__About this task__: Every line from the one with "Zn 10.809 1.248 24.732" to the one with "Te 6.49 -1.251 6.155", including those two, is to be copied exactly; all other lines of the entries below are left out.

•••••

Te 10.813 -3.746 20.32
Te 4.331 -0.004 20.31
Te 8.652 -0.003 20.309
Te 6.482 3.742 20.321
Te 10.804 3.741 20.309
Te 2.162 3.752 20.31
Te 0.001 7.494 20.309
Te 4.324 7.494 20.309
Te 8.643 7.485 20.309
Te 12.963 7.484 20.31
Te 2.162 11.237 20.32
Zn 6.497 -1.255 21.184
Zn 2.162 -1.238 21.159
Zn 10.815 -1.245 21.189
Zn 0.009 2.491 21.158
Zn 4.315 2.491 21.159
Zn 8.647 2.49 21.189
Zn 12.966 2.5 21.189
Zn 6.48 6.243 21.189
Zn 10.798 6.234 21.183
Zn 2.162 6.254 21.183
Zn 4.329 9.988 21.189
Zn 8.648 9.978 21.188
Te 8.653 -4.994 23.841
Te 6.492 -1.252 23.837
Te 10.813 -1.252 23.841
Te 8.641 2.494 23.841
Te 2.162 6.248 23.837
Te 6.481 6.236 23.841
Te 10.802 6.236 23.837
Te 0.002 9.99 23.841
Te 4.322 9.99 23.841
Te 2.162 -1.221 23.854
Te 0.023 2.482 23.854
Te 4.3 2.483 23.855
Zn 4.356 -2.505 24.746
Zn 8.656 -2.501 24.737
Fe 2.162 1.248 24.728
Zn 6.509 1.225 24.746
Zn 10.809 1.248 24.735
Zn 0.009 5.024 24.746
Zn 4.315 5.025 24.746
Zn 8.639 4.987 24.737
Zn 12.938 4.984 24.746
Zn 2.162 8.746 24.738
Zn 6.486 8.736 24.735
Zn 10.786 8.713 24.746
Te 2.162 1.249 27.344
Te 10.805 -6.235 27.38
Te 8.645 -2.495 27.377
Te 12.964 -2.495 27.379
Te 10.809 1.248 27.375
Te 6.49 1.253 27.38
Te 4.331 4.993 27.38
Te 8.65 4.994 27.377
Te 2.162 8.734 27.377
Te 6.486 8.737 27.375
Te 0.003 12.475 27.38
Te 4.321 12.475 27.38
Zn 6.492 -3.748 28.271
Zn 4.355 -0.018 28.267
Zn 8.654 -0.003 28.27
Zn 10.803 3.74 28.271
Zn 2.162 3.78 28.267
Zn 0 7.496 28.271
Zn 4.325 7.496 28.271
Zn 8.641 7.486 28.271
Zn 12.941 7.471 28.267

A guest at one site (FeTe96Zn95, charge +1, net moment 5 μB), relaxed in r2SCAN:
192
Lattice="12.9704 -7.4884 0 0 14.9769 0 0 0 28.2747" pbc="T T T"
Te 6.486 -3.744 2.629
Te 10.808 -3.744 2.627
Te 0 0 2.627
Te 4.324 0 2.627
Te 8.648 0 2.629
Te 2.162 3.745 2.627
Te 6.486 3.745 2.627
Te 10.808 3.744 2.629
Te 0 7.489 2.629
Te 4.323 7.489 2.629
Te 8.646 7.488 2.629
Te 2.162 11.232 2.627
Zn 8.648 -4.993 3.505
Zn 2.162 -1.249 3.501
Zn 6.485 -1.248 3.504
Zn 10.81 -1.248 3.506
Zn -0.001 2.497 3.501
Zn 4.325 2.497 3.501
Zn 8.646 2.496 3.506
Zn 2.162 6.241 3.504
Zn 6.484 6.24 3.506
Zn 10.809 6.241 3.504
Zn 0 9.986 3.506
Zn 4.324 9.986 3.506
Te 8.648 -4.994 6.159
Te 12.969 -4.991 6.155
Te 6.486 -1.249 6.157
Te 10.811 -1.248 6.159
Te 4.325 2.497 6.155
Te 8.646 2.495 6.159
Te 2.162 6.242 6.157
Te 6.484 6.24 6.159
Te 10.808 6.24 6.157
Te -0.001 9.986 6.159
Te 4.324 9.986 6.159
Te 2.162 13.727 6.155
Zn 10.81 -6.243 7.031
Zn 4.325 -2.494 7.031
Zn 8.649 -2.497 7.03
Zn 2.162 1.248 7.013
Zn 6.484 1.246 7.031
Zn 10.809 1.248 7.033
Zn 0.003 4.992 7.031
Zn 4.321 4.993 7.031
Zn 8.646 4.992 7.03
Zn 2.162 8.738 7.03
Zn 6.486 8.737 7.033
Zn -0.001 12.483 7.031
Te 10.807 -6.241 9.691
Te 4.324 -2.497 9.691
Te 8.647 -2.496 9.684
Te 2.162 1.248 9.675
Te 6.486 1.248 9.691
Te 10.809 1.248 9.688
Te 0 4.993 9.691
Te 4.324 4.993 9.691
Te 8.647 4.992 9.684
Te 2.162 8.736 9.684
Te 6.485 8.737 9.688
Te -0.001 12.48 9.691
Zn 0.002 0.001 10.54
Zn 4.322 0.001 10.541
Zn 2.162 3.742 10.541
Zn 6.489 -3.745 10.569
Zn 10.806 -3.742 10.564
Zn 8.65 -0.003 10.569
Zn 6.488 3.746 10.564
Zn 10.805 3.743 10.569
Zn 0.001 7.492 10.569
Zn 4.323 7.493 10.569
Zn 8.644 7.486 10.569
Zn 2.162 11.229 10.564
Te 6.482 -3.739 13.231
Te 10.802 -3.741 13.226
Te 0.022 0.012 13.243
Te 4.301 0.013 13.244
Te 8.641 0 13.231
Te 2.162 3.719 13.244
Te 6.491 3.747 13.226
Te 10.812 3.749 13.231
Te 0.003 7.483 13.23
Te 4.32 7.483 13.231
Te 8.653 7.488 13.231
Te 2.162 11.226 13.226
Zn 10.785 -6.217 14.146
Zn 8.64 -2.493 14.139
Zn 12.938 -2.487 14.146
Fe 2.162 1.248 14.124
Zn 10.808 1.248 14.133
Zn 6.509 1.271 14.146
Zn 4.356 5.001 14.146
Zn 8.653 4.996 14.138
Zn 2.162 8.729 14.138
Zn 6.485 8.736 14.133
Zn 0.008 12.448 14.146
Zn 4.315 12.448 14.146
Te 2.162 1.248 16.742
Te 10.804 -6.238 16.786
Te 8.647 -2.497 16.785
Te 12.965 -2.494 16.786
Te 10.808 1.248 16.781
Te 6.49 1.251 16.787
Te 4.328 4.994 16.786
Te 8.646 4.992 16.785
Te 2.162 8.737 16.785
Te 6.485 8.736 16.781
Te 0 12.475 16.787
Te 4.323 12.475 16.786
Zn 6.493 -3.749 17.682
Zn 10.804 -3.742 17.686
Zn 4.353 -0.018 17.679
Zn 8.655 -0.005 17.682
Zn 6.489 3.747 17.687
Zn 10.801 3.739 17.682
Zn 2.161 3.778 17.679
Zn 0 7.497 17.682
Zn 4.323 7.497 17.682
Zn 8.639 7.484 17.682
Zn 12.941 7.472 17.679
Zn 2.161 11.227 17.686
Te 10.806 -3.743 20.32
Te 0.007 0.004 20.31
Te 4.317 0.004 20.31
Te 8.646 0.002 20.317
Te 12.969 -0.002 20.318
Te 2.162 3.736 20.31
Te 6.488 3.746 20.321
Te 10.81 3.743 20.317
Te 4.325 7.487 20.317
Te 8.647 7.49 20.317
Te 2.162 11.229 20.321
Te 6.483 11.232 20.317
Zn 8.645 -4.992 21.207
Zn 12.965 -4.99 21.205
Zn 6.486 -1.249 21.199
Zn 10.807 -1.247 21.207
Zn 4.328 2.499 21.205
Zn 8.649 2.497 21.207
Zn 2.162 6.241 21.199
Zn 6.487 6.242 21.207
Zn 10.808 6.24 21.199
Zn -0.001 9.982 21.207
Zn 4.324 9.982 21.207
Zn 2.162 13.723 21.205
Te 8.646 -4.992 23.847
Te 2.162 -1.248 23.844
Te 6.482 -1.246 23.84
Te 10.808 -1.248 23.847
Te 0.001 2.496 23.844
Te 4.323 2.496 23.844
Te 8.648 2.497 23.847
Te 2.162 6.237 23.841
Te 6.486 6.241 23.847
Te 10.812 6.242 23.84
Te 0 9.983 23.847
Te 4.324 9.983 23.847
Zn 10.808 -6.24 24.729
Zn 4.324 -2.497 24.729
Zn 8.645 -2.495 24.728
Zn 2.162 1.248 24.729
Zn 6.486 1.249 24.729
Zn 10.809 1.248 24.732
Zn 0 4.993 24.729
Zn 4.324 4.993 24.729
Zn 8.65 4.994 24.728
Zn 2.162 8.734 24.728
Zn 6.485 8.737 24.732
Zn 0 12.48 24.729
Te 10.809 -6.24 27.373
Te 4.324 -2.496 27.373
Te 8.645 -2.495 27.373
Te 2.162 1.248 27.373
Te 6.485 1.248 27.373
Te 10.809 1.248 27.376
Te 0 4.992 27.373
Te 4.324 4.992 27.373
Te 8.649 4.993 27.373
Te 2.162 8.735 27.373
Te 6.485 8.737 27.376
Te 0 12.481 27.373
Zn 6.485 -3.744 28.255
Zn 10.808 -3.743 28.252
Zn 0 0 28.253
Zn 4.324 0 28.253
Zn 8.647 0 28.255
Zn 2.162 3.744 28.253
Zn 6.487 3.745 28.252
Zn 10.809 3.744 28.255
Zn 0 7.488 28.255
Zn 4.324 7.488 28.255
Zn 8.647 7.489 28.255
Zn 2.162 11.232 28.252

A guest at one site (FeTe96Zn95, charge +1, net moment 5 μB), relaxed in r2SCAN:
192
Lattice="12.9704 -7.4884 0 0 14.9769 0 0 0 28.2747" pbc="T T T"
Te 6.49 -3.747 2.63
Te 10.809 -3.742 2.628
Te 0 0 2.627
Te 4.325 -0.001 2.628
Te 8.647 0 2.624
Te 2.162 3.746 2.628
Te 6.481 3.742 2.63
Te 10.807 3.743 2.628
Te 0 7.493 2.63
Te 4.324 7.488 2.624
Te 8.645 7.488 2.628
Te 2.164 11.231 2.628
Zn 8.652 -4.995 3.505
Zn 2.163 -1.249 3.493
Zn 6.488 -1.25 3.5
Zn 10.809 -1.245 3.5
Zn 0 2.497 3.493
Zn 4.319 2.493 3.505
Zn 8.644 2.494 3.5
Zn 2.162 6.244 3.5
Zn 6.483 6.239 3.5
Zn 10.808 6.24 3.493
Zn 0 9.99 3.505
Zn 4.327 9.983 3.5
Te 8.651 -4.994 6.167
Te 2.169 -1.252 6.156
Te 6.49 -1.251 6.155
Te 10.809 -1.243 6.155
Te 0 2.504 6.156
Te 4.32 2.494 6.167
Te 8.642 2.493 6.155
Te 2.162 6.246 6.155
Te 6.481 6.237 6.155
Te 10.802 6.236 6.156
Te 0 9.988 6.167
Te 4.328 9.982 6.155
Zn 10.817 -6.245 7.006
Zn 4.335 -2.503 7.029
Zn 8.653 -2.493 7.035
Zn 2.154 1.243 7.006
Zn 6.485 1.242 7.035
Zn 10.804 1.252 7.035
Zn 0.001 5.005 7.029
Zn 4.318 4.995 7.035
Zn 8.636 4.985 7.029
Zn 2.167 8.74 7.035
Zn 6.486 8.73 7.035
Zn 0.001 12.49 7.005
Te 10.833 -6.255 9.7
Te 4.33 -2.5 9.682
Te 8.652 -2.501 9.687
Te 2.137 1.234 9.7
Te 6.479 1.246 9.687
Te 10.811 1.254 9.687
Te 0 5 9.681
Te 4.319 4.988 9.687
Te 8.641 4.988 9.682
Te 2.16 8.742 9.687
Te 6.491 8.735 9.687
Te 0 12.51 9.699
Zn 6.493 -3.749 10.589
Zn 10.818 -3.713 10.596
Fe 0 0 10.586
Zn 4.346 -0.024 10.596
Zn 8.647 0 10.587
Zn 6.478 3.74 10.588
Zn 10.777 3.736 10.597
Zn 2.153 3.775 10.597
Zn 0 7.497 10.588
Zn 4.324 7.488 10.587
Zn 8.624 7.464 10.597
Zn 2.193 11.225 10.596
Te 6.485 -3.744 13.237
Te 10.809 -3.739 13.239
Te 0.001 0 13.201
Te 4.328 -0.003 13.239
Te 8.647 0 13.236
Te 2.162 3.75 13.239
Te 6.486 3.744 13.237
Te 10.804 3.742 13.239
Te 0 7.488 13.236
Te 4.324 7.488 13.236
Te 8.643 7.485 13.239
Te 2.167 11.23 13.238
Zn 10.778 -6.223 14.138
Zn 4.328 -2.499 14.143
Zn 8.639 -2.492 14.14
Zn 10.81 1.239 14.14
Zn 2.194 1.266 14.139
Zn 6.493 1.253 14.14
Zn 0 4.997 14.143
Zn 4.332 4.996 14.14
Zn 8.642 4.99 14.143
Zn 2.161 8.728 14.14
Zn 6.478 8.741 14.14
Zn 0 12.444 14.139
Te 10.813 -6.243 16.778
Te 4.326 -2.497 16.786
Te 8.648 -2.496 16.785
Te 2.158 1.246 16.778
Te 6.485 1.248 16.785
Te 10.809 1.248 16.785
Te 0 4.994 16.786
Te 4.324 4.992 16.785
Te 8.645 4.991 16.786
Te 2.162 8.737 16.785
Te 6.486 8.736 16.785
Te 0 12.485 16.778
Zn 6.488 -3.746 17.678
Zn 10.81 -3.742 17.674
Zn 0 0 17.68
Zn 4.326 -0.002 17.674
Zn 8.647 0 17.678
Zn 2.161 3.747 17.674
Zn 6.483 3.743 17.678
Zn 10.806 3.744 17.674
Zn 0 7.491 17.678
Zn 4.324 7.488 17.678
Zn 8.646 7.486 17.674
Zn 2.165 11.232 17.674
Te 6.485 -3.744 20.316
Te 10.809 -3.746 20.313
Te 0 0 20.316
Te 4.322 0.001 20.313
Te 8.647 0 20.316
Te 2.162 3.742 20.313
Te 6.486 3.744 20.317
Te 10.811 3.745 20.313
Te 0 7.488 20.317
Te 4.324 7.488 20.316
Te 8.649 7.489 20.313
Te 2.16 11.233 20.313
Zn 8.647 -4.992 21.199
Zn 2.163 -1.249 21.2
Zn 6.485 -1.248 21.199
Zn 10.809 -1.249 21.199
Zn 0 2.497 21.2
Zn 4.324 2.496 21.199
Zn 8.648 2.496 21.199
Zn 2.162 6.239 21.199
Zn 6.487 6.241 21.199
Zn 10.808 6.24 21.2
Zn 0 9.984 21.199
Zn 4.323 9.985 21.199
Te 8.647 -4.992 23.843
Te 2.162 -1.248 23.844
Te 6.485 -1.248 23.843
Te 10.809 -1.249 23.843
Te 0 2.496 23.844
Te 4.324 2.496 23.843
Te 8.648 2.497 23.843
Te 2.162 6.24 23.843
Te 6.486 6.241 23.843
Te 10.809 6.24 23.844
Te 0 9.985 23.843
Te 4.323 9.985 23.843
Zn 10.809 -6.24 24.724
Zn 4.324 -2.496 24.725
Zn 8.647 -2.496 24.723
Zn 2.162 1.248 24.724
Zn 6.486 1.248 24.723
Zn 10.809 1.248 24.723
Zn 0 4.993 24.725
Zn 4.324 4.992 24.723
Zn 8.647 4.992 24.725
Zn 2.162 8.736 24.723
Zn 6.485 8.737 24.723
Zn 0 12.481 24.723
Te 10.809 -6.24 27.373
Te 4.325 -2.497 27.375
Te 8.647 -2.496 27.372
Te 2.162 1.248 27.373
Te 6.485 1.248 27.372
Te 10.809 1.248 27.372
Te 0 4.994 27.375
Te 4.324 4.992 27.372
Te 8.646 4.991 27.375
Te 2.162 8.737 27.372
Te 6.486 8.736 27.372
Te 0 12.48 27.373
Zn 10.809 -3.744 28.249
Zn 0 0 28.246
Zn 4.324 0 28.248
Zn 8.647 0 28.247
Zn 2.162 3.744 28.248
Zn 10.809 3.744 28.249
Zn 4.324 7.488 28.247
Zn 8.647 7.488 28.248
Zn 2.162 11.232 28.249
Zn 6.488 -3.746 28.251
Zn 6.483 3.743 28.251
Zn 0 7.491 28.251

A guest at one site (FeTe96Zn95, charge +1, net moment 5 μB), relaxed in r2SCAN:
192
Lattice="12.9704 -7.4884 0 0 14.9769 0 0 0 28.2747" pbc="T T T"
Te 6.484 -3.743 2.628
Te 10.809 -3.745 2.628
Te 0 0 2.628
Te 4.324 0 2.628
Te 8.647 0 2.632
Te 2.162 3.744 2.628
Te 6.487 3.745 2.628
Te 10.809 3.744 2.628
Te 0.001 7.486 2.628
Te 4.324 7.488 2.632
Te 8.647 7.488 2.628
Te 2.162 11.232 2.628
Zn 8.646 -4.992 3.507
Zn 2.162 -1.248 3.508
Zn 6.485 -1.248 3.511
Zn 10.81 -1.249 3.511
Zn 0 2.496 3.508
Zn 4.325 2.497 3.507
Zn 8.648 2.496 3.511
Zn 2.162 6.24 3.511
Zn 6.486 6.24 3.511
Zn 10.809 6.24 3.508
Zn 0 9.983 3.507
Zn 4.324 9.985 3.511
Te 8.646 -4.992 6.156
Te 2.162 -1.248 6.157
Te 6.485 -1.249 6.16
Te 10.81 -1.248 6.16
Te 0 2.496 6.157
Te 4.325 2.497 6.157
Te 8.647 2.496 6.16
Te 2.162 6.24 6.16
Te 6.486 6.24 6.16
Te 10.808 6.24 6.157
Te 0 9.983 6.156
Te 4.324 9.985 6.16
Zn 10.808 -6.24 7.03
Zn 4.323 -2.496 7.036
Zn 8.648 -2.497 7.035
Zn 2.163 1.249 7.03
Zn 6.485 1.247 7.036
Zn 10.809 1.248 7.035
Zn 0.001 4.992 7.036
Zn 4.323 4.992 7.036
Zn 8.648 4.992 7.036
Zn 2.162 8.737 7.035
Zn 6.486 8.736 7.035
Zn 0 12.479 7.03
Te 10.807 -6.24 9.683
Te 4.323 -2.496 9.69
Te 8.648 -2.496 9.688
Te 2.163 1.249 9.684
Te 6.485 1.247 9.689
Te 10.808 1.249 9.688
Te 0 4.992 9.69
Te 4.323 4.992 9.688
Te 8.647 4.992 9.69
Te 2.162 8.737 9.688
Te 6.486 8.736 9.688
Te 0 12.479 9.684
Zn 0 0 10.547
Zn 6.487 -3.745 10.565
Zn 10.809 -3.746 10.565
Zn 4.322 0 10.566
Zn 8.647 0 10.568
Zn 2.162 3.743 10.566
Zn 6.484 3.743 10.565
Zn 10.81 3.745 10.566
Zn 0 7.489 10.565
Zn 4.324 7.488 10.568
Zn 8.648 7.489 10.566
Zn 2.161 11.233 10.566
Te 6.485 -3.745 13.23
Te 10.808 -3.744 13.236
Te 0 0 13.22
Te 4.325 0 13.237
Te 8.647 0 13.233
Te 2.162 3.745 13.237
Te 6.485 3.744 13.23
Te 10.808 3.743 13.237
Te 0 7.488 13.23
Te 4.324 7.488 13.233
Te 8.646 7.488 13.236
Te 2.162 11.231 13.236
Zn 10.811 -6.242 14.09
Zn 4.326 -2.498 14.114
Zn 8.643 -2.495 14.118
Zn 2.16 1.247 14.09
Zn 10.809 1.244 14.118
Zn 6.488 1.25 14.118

•••••

__Answer to the problem__:
Zn 10.809 1.248 24.732
Zn 0 4.993 24.729
Zn 4.324 4.993 24.729
Zn 8.65 4.994 24.728
Zn 2.162 8.734 24.728
Zn 6.485 8.737 24.732
Zn 0 12.48 24.729
Te 10.809 -6.24 27.373
Te 4.324 -2.496 27.373
Te 8.645 -2.495 27.373
Te 2.162 1.248 27.373
Te 6.485 1.248 27.373
Te 10.809 1.248 27.376
Te 0 4.992 27.373
Te 4.324 4.992 27.373
Te 8.649 4.993 27.373
Te 2.162 8.735 27.373
Te 6.485 8.737 27.376
Te 0 12.481 27.373
Zn 6.485 -3.744 28.255
Zn 10.808 -3.743 28.252
Zn 0 0 28.253
Zn 4.324 0 28.253
Zn 8.647 0 28.255
Zn 2.162 3.744 28.253
Zn 6.487 3.745 28.252
Zn 10.809 3.744 28.255
Zn 0 7.488 28.255
Zn 4.324 7.488 28.255
Zn 8.647 7.489 28.255
Zn 2.162 11.232 28.252

A guest at one site (FeTe96Zn95, charge +1, net moment 5 μB), relaxed in r2SCAN:
192
Lattice="12.9704 -7.4884 0 0 14.9769 0 0 0 28.2747" pbc="T T T"
Te 6.49 -3.747 2.63
Te 10.809 -3.742 2.628
Te 0 0 2.627
Te 4.325 -0.001 2.628
Te 8.647 0 2.624
Te 2.162 3.746 2.628
Te 6.481 3.742 2.63
Te 10.807 3.743 2.628
Te 0 7.493 2.63
Te 4.324 7.488 2.624
Te 8.645 7.488 2.628
Te 2.164 11.231 2.628
Zn 8.652 -4.995 3.505
Zn 2.163 -1.249 3.493
Zn 6.488 -1.25 3.5
Zn 10.809 -1.245 3.5
Zn 0 2.497 3.493
Zn 4.319 2.493 3.505
Zn 8.644 2.494 3.5
Zn 2.162 6.244 3.5
Zn 6.483 6.239 3.5
Zn 10.808 6.24 3.493
Zn 0 9.99 3.505
Zn 4.327 9.983 3.5
Te 8.651 -4.994 6.167
Te 2.169 -1.252 6.156
Te 6.49 -1.251 6.155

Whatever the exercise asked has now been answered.